» **What to do**: Those lines of the records that contain "rhombohedral" are to be located and copied.
BEGIN Material for this task
DFT results

Calculations on the (010) surface of Ca6PdAu5 in Cmmm (15.1 Å film) with DFT (PBEsol) yield a work function of 2.93 eV.
With DFT (LDA), we obtain for a (110)-oriented surface of cubic AlFeRuTi in F-43m (8.4 Å film) a work function of 4.59 eV.
With hybrid DFT (HSE06), we obtain for the (001) surface of HfRhAl in Pnma (11.2 Å film) a work function of 3.85 eV.
Calculations on a (10-10)-oriented surface of rhombohedral TaCaN₂ in R-3m (5.4 Å film) with HSE03+SOC yield a work function of 3.74 eV.
Calculations on a film with its surfaces parallel to the (110) planes of Ag₂RuSc₃ (about 9 Å thick (on the ordered crystal's own axes), with Cd for the outermost Ag) with DFT (LDA) yield a work function of 3.66 eV.
With r2SCAN+D3(BJ)-ATM, we obtain for a (100)-oriented surface of monoclinic GaZn₈Ag₂ in C2/m (6.7 Å film) a work function of 4.41 eV.
Calculations on a film with its surfaces parallel to the (10-10) planes of In₆MgCa₂ (about 11 Å thick (on the ordered crystal's own axes), with Tl for the outermost In) with DFT (r2SCAN) yield a work function of 3.45 eV.
With hybrid DFT (HSE06), we obtain for a (100)-oriented surface of tetragonal Ti₄N₃ in I4/mmm (6.3 Å film) a work function of 2.74 eV.
Calculations on the (110) surface of Ti4NbRu5 in P4/mmm (4.3 Å film) with hybrid DFT (HSE06) yield a work function of 4.42 eV.
Calculations on a (111)-oriented surface of cubic Al₃U in Pm-3m (4.9 Å film) with DFT (PBEsol) (remark: not the ground state) yield a work function of 3.70 eV.
Calculations on a film with its surfaces parallel to the (010) planes of CuSr₂Ge₂ (about 9 Å thick (on the ordered crystal's own axes), with Ba for the outermost Sr) with DFT (PBEsol) yield a work function of 2.74 eV.
With SOGGA, we obtain for a 2D sheet of monoclinic Ni₂VTe₃ in P2₁/m (1 layer) a work function of 4.57 eV.
With DFT (PBEsol), we obtain for a (0001)-oriented surface of rhombohedral Mo₂WV₂ in R-3m (17.7 Å film) a work function of 4.02 eV.
Calculations on a (11-20)-oriented surface of rhombohedral Sc₂SiSe in R-3m (7.6 Å film) with DFT (PBEsol) yield a work function of 3.98 eV.
With rev-vdW-DF2, we obtain for a (010)-oriented surface of orthorhombic Al₂MgBaSi in Imm2 (9.2 Å film) a work function of 3.52 eV.
Calculations on a (100)-oriented surface of tetragonal Ni₂MoSi₂ in P4/mbm (10.1 Å film) with HISS yield a work function of 5.37 eV.
With HSEsol, we obtain for a (100)-oriented surface of monoclinic MoTi₃N₂ in C2/m (8.5 Å film) a work function of 3.31 eV.
Calculations on the (110) surface of HfCu4Zn4 in I4/mmm (11.9 Å film) with DFT (r2SCAN) yield a work function of 4.51 eV.
With DFT (PBEsol), we obtain for the (101) surface of Zr4ZnSb in P4/mcc (6.5 Å film) a work function of 3.69 eV.
Calculations on a (001)-oriented surface of orthorhombic RuMn₅Nb₆ in Immm (19.4 Å film) with hybrid DFT (HSE06) yield a work function of 4.52 eV.
With DFT (r2SCAN), we obtain for the (10-10) surface of β-Cr2N in P-31m (4.1 Å film) a work function of 4.23 eV. Experiment gives Cr2N (P-31m) a work function of 3.45 eV (film, ion-plasma coating, glow-discharge cleaned, contact potential difference).
Calculations on a (11-20)-oriented surface of trigonal WTaN₂ in P3m1 (4.5 Å film) with DFT (PBEsol) yield a work function of 3.83 eV.
Calculations on a (010)-oriented surface of monoclinic Sn₅Se₅S in C2/m (8.7 Å film) with WC yield a work function of 4.71 eV.
Calculations on a (110) film of MgNi2Ga (about 8 Å thick, with Sn for the outermost Ga) with DFT (r2SCAN) yield a work function of 4.13 eV.
Calculations on a (110)-oriented surface of orthorhombic Cu₇Ag₃ in Pmmm (4.0 Å film) with hybrid DFT (HSE06) (remark: doubtful: the cells may differ in a second way, such as a distortion that only some of them made, so their differences needn't come from the stated change) yield a work function of 4.41 eV.
With DFT (r2SCAN), we obtain for a film with its surfaces parallel to the (100) planes of ZnCaBa (about 14 Å thick (on the ordered crystal's own axes), with Sr for the outermost Ca) a work function of 2.69 eV.
Calculations on a (010)-oriented surface of monoclinic Fe₂Ca₂Ge₂N in C2/m (7.9 Å film) with r2SCAN+rVV10 yield a work function of 3.87 eV.
With DFT (PBEsol), we obtain for a (11-20)-oriented surface of δ-Al₃Pd₂ (8.4 Å film) a work function of 4.75 eV.
Calculations on a (101)-oriented surface of tetragonal Pt₃Sc₂Ca in P4/mmm (12.4 Å film) with r2SCAN+SOC yield a work function of 3.45 eV.
Calculations on a (110)-oriented surface of tetragonal AlCo₂Si in P4/mmm (11.4 Å film) with SCAN+rVV10 yield a work function of 5.06 eV.
With DFT (r2SCAN), we obtain for a (0001)-oriented surface of hexagonal Bi₃Au₃Ba in P6₃/m (4.8 Å film) a work function of 2.68 eV.
Calculations on a film with its surfaces parallel to the (100) planes of GaCu₂Ca₂ (about 8 Å thick, with Ba for the outermost Ca) with HISS yield a work function of 2.22 eV.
END Material for this task
» **Answer below**:
Calculations on a (10-10)-oriented surface of rhombohedral TaCaN₂ in R-3m (5.4 Å film) with HSE03+SOC yield a work function of 3.74 eV.
With DFT (PBEsol), we obtain for a (0001)-oriented surface of rhombohedral Mo₂WV₂ in R-3m (17.7 Å film) a work function of 4.02 eV.
Calculations on a (11-20)-oriented surface of rhombohedral Sc₂SiSe in R-3m (7.6 Å film) with DFT (PBEsol) yield a work function of 3.98 eV.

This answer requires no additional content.